> _Activity_: Every entry that follows should be written out again exactly.

> _Exercise data_:
Learned estimates of DFT results for known or invented materials (not first-principles results)

crystalline MgNb on amorphous Al2O3
functional: ML-r²SCAN
remark: a learned potential made the glass; this method failed a lab check
effective workfunction Φ_eff: 3.5 eV

largely disordered ReTl in contact with a-ZrO2
functional: ML-r²SCAN
remark: a learned potential made the glass; this method failed a lab check
effective workfunction Φ_eff: 4.0 eV

Pd3In in contact with a-HfO2
functional: ML-r²SCAN
remark: a learned potential made the glass; this method failed a lab check
effective workfunction Φ_eff: 4.6 eV

largely disordered Sc3Ni in contact with a-ZrO2
functional: ML-r²SCAN
remark: a learned potential made the glass; this method failed a lab check
effective workfunction Φ_eff: 3.5 eV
Within ML-r²SCAN, Cu alloyed with Cd (T = 650 K) is found to have a Gibbs energy of GB segregation of -0.5 eV.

{"formula": "TaNi3(001) on Cs2PbCl6(100)", "xc": "ML-r²SCAN+rVV10 with HSE06 band edges", "remark": "this method failed a lab check", "Schottky barrier to the valence band [eV]": 2.1}
{"formula": "PtCoO2(0001) on BP(111)B", "xc": "ML-r²SCAN+rVV10 with HSE06 band edges", "remark": "this method failed a lab check", "Schottky barrier to the valence band [eV]": 0.8}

> _Response_:
Learned estimates of DFT results for known or invented materials (not first-principles results)

crystalline MgNb on amorphous Al2O3
functional: ML-r²SCAN
remark: a learned potential made the glass; this method failed a lab check
effective workfunction Φ_eff: 3.5 eV

largely disordered ReTl in contact with a-ZrO2
functional: ML-r²SCAN
remark: a learned potential made the glass; this method failed a lab check
effective workfunction Φ_eff: 4.0 eV

Pd3In in contact with a-HfO2
functional: ML-r²SCAN
remark: a learned potential made the glass; this method failed a lab check
effective workfunction Φ_eff: 4.6 eV

largely disordered Sc3Ni in contact with a-ZrO2
functional: ML-r²SCAN
remark: a learned potential made the glass; this method failed a lab check
effective workfunction Φ_eff: 3.5 eV
Within ML-r²SCAN, Cu alloyed with Cd (T = 650 K) is found to have a Gibbs energy of GB segregation of -0.5 eV.

{"formula": "TaNi3(001) on Cs2PbCl6(100)", "xc": "ML-r²SCAN+rVV10 with HSE06 band edges", "remark": "this method failed a lab check", "Schottky barrier to the valence band [eV]": 2.1}
{"formula": "PtCoO2(0001) on BP(111)B", "xc": "ML-r²SCAN+rVV10 with HSE06 band edges", "remark": "this method failed a lab check", "Schottky barrier to the valence band [eV]": 0.8}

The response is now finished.